→ PROBLEM STATEMENT
Everything from the line containing "rhombohedral GeSb2Te4 [#160], (0001)" through the last line of the data below should be given again exactly, both end lines included and nothing more.

→ DATASET CONTENT
D022 Al3Nb by r2SCAN -> incompressibility 137 GPa
wurtzite BP, ε_biax = +1.5% in the (10-10) plane, all other strains zero by r2SCAN -> E_strained − E_unstrained 7.271 meV/atom, ⟨σ∥⟩ (tension positive) 6.667 GPa
tetragonal CuHfSc [#129] by PBEsol (remark: doubtful) -> c-axis Drude plasma frequency 2.781 eV
orthorhombic AsB3PSb [#44] by OFR2 -> V/N 14 Å^3/atom
Al5Sb3Se3 [Pmm2] by PBEsol -> incompressibility 35 GPa
triclinic SSb2SeTe2 [#2] by HSE06 (remark: doubtful: the cells may differ in a second way, such as a distortion that only some of them made, so their differences needn't come from the stated change) -> E_mix (ref. SbTeSe and SbTeS, both C2/m) -9.394 meV/atom
tetragonal AgCa2In [#123] by PBEsol -> V/N 26 Å^3/atom
orthorhombic AlAs2Ga2N [#44] by PET-MAD-S 1.6 (machine-learned potential) -> incompressibility 93 GPa
KBiSSe [R3m] by PET-MAD-S 1.6 (machine-learned potential) -> formation energy from the elements -0.9 eV atom⁻¹
cubic Ba2Se6TiZr [#225] by BLYP (remark: without LO-TO splitting) -> highest optical phonon frequency at Γ 243 cm⁻¹
monoclinic ordered CdBr0.5Cl2.5 [#5] by PBEsol -> modulus of rigidity (Hill average) 1.35 GPa, polycrystalline Young's modulus (Hill) 3.33 GPa, highest phonon frequency at q = 0 for the cell used in the calculation 276.8 cm⁻¹, E_mix (ref. CdBr3 and CdCl3, both C2) -41.92 meV/atom, VRH Poisson's ratio 0.238, speed of sound (longitudinal, polycrystalline) 1.143 km s⁻¹
2H-Te2W [#194], [0001] axis strained uniaxially by +1.6% by rVV10 -> V/N 27 Å^3/atom
HfSb2 [P4/nmm], +2.25% shear strain between [110] and [001] by r2SCAN -> density of states within about 0.2 eV of the Fermi energy 0.341 states/eV per atom, E_strained − E_unstrained 0.969 meV/atom, shear stress σs 0.540 GPa
tetragonal ordered Mo0.5W0.5O3 [#85] by HSE06 -> a 5.193 angstrom, c lattice constant 8.168 angstrom, mass per unit volume 5.665 g/cc, nearest-neighbor distance averaged over all atoms 1.789 angstrom
rhombohedral GeNiO6Y2 [#148] by HSE06 -> formation energy from the elements -2.7 eV atom⁻¹
tetragonal Mo2TaW2 [#139] by PBEsol -> C33 478.3 GPa, C44 117.2 GPa, intraband plasma frequency ωp (isotropic average) 6.347 eV, bare in-plane plasma frequency ωp,ab 6.499 eV, c-axis Drude plasma frequency 6.031 eV, orientationally averaged ρλ figure of merit 11.01 10⁻¹⁶ Ω m²
CoAl2 [Fm-3m] by HISS -> V/N 14 Å^3/atom
tetragonal LaNNiSi [#129] by r2SCAN -> calculated Eg 0.0 eV
orthorhombic Mo2NiRu [#65] by MACE-MPA-0 (machine-learned potential) -> modulus of rigidity (Hill average) 92.41 GPa, polycrystalline Young's modulus (Hill) 246.9 GPa, energy relative to the P4/mmm phase 36.44 meV/atom, VRH Poisson's ratio 0.336, speed of sound (longitudinal, polycrystalline) 5.998 km s⁻¹, polycrystalline transverse sound velocity 2.981 km s⁻¹
rhombohedral GeSb2Te4 [#160], (0001) biaxial strain, ε = +2% by r2SCAN+rVV10 -> E_strained − E_unstrained 6.189 meV/atom, ⟨σ∥⟩ (tension positive) 1.530 GPa
rhombohedral As2PdPt2 [#166], with the lattice vectors of PdPt2Sb2 by r2SCAN -> nearest-neighbor distance averaged over all atoms 2.578 angstrom, mean As-site bond distance (CN = 6) 2.715 angstrom
W2IrPt [I4/mmm] by vdW-DF-cx -> formation energy from the elements -0.3 eV atom⁻¹
cubic Cr2MnTa [#216] by LDA -> V/N 12 Å^3/atom
tetragonal Ir6RuTi [#123] by HSE06 -> calculated Eg 0.0 eV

→ RESPONSE TO THE TASK
rhombohedral GeSb2Te4 [#160], (0001) biaxial strain, ε = +2% by r2SCAN+rVV10 -> E_strained − E_unstrained 6.189 meV/atom, ⟨σ∥⟩ (tension positive) 1.530 GPa
rhombohedral As2PdPt2 [#166], with the lattice vectors of PdPt2Sb2 by r2SCAN -> nearest-neighbor distance averaged over all atoms 2.578 angstrom, mean As-site bond distance (CN = 6) 2.715 angstrom
W2IrPt [I4/mmm] by vdW-DF-cx -> formation energy from the elements -0.3 eV atom⁻¹
cubic Cr2MnTa [#216] by LDA -> V/N 12 Å^3/atom
tetragonal Ir6RuTi [#123] by HSE06 -> calculated Eg 0.0 eV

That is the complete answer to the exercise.